In how many lines of the material below does the string "space" appear? Answer with a single number.

### DATA LISTING
'''

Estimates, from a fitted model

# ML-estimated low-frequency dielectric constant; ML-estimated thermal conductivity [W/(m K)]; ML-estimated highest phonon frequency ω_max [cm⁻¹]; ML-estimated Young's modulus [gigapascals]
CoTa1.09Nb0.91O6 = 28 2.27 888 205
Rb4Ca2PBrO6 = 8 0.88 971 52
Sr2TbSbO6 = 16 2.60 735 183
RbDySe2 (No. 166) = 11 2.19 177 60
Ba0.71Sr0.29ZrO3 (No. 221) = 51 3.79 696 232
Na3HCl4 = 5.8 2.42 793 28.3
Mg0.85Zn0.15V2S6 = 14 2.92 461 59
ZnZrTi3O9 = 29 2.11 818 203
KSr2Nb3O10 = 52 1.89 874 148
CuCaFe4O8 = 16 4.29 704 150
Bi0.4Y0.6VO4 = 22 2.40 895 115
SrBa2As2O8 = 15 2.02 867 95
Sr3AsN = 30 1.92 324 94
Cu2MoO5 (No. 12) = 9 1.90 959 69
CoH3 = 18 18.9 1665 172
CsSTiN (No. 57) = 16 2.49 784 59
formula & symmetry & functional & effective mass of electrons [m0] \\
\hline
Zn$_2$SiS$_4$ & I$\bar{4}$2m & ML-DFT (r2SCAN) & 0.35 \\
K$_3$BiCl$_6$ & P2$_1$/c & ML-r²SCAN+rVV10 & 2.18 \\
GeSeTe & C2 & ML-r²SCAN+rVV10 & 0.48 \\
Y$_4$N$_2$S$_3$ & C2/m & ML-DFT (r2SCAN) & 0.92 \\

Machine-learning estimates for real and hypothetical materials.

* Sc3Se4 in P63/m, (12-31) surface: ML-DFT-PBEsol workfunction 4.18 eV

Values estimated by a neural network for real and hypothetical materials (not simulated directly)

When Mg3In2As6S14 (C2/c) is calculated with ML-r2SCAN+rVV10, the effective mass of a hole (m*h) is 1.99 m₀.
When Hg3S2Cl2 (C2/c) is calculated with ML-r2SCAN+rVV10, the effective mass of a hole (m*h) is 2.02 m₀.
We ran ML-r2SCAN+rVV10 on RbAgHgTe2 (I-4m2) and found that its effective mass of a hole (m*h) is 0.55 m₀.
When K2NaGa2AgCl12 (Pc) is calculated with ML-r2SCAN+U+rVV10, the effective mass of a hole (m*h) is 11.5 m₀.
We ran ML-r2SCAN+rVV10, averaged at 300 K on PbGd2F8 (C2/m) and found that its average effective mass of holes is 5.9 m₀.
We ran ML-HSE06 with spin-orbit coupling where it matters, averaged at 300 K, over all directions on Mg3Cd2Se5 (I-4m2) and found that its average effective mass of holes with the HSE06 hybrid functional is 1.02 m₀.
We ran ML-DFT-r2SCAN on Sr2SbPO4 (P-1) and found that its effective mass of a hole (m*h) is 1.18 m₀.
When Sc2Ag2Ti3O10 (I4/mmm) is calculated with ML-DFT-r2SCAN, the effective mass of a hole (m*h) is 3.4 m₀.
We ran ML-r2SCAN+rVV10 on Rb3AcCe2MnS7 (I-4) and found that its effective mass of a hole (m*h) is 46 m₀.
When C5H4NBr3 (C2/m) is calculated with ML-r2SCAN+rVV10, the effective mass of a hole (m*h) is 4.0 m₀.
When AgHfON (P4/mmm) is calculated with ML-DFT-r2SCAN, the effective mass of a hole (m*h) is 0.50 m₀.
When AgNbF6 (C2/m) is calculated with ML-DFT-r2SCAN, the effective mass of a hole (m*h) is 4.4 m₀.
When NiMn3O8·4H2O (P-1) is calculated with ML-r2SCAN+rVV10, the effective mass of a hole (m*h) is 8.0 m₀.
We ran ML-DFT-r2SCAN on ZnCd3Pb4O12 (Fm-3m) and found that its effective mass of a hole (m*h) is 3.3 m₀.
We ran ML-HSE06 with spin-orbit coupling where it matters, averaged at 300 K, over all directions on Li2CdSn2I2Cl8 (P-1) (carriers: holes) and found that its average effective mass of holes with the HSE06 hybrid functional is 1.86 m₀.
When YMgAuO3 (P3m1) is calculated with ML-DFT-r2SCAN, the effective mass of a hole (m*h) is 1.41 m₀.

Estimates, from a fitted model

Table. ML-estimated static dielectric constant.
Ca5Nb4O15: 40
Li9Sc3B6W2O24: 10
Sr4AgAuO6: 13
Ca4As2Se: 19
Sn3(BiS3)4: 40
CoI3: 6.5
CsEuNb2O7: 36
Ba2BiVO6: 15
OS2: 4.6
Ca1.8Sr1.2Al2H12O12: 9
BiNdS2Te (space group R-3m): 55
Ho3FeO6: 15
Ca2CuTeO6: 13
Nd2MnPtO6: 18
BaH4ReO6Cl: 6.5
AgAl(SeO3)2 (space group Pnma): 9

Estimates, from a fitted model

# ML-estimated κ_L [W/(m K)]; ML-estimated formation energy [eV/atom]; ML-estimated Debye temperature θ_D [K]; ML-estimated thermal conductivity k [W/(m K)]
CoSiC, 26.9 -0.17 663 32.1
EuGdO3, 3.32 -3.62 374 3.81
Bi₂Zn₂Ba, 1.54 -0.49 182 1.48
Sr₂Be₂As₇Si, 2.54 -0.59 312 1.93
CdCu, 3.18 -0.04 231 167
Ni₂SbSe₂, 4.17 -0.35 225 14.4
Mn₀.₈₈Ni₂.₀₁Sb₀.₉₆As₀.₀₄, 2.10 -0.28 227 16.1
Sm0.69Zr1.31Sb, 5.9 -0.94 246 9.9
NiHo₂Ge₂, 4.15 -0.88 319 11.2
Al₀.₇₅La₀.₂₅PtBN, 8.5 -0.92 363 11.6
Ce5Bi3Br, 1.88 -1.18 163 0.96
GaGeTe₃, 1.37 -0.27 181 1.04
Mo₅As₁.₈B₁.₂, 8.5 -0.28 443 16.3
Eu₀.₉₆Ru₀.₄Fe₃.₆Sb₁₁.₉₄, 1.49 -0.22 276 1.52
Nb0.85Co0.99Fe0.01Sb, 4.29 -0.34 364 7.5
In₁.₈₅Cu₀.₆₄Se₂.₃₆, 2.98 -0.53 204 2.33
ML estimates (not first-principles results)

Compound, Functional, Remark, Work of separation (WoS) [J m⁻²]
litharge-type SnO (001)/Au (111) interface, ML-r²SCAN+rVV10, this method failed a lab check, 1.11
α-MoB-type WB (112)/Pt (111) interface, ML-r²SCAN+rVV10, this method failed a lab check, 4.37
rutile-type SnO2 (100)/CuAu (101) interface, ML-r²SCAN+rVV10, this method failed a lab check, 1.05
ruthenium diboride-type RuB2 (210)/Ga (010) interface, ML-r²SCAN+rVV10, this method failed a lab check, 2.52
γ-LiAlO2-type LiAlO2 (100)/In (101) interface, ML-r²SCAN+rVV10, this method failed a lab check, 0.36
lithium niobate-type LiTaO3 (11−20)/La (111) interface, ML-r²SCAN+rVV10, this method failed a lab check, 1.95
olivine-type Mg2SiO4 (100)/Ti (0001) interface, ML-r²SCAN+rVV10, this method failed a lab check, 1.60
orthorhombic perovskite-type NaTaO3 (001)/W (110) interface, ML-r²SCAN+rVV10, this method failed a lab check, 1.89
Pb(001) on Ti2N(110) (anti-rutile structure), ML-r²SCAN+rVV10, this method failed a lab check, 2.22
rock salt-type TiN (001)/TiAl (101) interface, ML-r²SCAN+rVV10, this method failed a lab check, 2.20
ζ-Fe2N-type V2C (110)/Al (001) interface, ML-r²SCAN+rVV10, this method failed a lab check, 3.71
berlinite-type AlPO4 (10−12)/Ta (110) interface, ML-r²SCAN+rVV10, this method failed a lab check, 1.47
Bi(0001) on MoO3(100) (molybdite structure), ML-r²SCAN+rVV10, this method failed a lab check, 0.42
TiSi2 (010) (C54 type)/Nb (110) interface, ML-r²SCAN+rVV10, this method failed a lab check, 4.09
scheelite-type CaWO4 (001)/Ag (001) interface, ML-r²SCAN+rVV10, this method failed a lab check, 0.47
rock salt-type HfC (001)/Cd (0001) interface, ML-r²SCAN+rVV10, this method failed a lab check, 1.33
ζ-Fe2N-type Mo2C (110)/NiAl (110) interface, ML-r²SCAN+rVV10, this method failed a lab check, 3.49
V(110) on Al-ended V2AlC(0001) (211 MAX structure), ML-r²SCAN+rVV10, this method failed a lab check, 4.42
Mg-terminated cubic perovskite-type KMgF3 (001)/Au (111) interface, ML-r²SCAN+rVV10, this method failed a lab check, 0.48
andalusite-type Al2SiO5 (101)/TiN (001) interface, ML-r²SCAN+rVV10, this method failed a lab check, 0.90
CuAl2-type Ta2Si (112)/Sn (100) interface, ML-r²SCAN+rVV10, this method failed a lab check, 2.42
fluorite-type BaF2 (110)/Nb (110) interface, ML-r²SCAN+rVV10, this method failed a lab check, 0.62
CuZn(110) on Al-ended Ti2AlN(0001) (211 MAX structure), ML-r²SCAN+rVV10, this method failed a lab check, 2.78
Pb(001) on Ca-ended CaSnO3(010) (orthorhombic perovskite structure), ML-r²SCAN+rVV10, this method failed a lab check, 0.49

'''
'''

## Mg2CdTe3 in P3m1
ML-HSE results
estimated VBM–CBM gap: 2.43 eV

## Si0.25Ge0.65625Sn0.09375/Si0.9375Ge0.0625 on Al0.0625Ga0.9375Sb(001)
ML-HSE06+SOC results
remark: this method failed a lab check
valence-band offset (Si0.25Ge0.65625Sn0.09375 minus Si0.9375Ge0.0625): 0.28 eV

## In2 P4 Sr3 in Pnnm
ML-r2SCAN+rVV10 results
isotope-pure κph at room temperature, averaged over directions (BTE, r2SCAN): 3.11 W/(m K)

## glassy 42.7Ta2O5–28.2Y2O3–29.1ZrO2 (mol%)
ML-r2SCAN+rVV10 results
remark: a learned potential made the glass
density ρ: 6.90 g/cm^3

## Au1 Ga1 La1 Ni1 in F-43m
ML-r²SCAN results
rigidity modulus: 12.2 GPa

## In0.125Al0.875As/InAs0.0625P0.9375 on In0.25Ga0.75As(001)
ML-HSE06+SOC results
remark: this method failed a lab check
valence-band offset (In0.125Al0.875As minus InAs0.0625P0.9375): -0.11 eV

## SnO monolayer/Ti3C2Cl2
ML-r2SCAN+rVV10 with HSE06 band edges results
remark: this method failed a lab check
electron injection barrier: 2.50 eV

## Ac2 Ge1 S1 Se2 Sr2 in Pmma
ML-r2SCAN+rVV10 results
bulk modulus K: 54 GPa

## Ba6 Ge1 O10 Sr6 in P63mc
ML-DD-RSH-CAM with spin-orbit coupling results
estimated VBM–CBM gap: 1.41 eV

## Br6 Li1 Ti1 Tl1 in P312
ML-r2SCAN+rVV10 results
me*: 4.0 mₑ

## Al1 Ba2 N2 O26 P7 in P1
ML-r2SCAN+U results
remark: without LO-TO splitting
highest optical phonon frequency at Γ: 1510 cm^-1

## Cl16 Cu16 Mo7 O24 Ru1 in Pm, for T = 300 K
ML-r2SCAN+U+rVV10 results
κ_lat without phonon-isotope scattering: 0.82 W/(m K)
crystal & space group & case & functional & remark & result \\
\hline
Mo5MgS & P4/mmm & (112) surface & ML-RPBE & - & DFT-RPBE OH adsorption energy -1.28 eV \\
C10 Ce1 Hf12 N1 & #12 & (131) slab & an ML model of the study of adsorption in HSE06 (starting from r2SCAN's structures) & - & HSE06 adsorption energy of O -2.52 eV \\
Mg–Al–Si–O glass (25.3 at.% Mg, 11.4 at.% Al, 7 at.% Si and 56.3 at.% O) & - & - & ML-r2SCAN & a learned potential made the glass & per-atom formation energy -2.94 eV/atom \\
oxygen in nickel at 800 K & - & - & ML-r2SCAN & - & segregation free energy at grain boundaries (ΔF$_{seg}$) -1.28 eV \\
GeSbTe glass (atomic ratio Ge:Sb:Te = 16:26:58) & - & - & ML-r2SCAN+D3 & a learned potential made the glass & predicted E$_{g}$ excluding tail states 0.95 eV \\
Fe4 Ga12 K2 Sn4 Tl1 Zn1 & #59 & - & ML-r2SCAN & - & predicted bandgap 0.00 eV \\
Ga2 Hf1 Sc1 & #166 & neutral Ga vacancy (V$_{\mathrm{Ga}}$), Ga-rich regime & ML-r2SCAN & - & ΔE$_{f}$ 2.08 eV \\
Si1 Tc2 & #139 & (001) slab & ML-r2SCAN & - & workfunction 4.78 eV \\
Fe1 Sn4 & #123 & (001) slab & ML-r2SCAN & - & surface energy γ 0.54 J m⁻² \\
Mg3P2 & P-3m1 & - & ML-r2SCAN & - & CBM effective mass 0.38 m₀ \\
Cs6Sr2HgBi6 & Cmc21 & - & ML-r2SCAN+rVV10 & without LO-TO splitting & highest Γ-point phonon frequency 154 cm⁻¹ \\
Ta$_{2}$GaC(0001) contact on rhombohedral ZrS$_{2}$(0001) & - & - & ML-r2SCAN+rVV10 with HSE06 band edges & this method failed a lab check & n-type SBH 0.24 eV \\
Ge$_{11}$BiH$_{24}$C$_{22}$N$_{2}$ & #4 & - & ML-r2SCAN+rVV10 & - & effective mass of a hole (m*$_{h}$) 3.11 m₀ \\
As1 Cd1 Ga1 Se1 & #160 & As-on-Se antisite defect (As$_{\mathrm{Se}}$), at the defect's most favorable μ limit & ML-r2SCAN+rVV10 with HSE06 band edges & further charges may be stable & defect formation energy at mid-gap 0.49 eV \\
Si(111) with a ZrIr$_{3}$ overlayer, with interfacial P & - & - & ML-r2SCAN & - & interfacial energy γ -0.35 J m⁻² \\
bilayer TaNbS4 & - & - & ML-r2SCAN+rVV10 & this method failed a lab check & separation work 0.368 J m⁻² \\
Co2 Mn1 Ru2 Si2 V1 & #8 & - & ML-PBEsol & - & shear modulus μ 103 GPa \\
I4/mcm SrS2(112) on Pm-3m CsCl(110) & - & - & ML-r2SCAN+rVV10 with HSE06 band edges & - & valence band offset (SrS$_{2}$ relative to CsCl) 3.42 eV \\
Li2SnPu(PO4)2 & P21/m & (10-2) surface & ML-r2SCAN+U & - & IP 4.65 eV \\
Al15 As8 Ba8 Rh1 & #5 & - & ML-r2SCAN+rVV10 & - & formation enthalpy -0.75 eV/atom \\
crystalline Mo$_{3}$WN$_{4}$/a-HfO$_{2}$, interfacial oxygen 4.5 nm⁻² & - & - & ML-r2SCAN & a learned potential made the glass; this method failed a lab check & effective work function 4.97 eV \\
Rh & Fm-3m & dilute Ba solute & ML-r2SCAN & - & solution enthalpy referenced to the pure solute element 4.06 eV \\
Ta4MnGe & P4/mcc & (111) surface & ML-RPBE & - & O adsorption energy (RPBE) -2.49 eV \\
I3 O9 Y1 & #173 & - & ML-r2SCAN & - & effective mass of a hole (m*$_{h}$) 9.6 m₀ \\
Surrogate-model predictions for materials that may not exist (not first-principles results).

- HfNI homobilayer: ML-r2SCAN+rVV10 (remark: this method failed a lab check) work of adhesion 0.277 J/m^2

'''
'''

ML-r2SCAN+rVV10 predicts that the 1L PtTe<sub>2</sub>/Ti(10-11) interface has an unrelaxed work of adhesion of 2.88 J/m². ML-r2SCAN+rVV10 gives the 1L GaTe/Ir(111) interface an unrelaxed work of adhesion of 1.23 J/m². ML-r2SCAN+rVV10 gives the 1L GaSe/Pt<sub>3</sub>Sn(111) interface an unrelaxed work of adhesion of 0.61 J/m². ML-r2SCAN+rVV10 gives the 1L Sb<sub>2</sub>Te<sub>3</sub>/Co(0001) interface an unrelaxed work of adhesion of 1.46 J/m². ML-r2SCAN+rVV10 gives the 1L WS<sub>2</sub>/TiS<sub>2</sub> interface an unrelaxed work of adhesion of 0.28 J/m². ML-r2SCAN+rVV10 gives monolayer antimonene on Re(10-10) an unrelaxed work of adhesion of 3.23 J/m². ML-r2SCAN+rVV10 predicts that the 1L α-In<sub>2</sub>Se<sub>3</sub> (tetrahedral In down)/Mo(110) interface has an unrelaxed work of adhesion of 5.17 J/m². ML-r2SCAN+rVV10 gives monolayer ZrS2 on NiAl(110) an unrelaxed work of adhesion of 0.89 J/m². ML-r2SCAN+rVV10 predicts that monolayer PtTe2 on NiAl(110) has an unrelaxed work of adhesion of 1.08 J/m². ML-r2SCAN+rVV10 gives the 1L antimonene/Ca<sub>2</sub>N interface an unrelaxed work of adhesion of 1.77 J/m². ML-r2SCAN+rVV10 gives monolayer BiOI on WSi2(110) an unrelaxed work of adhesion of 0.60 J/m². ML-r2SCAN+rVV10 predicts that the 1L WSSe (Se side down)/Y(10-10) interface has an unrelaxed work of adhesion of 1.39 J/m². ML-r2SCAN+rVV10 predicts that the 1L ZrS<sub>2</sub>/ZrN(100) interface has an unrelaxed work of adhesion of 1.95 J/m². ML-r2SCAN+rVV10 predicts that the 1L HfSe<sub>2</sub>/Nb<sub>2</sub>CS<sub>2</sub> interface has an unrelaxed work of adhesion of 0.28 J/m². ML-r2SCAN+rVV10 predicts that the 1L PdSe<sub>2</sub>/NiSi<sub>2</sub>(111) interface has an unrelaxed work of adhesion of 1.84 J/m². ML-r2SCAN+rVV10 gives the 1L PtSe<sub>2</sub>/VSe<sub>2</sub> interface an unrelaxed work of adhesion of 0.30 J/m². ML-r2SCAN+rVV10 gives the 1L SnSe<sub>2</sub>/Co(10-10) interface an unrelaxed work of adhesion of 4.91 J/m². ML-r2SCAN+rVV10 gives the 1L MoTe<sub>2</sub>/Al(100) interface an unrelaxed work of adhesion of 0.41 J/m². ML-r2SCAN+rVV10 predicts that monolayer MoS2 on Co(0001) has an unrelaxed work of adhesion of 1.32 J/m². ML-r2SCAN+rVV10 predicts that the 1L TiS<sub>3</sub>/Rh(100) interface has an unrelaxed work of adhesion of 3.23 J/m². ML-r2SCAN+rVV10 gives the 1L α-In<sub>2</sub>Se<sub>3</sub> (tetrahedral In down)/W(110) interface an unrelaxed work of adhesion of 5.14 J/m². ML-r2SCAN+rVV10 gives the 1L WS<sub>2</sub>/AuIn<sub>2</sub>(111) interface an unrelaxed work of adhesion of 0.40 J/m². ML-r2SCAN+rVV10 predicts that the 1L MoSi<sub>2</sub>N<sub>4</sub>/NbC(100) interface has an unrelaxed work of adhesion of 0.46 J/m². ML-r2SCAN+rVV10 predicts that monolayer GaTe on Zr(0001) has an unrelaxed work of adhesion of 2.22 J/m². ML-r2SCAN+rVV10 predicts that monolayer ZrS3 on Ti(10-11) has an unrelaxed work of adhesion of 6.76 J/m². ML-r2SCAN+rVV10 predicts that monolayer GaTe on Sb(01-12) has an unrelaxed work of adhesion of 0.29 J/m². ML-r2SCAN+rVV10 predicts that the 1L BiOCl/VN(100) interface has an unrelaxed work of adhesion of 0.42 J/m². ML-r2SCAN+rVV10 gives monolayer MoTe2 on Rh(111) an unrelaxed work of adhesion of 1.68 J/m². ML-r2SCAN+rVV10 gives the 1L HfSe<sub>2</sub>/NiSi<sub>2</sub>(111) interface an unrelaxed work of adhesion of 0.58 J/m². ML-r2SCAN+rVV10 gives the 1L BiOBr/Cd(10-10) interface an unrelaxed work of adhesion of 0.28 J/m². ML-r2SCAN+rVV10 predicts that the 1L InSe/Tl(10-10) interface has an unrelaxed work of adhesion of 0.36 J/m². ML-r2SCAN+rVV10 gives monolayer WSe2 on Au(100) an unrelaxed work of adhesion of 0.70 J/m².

'''

### THE ANSWER
3